## PROBLEM TO WORK ON
Copy out each line from the start of the material below until the line with "gadolinium stannate (Gd2Sn2O7)", that line included.
━━━━━ RECORDED INFORMATION ━━━━━
In2CN2O2 (space group P63/mmc) / MS2 / mean electron mass 0.39 electron masses
Zn3Mg4O7 (space group R3m), -4.5% biaxial strain parallel to (11-20) / DFT-PBEsol / mean electron mass 0.35 electron masses
gadolinium stannate (Gd2Sn2O7) (space group C2/m) / DFT-PBEsol / mean electron mass 0.44 electron masses
potassium tetratitanate (K2Ti4O9) (space group C2/m), at p = 8 GPa / DFT-PBEsol (remark: doubtful) / mean electron mass 2.40 electron masses
TiGa4O8 (space group C2/m) / DFT-PBEsol / mean electron mass 0.77 electron masses
GeBiSbS4, 2D sheet / DFT-r2SCAN / mean electron mass 0.17 electron masses
TiSOCl6 (space group P-1), at p = 3 GPa / r²SCAN+D3(BJ) / mean electron mass 2.01 electron masses
carbon dioxide (CO2) (space group Pbcn) / HSE06+D3 / mean electron mass 0.71 electron masses
Li2SrCrO4 (space group I-42m) / SCAN / mean electron mass 2.05 electron masses
CN6O (space group Pnma), +1.5% biaxial strain parallel to (001) / DFT (LDA) (remark: doubtful: the differences between the cells may be largely numerical noise or rounding) / mean electron mass 3.25 electron masses
NiAs-type BaO (space group P63/mmc), -3% biaxial strain in the (10-10) plane, other dimensions held / DFT-PBEsol (remark: doubtful) / mean electron mass 0.50 electron masses [measured: unstrained BaO (phase not stated): electron mass = 0.59 m_e (600 K, Hall mobility)]
TiInAgCu2Se4 (space group P-42m) / AK13 / mean electron mass 1.89 electron masses
Ca8Sn3GeP8 (space group P1) / DFT-PBEsol / mean electron mass 0.70 electron masses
━━━━━
## RESULT OF THIS TASK
In2CN2O2 (space group P63/mmc) / MS2 / mean electron mass 0.39 electron masses
Zn3Mg4O7 (space group R3m), -4.5% biaxial strain parallel to (11-20) / DFT-PBEsol / mean electron mass 0.35 electron masses
gadolinium stannate (Gd2Sn2O7) (space group C2/m) / DFT-PBEsol / mean electron mass 0.44 electron masses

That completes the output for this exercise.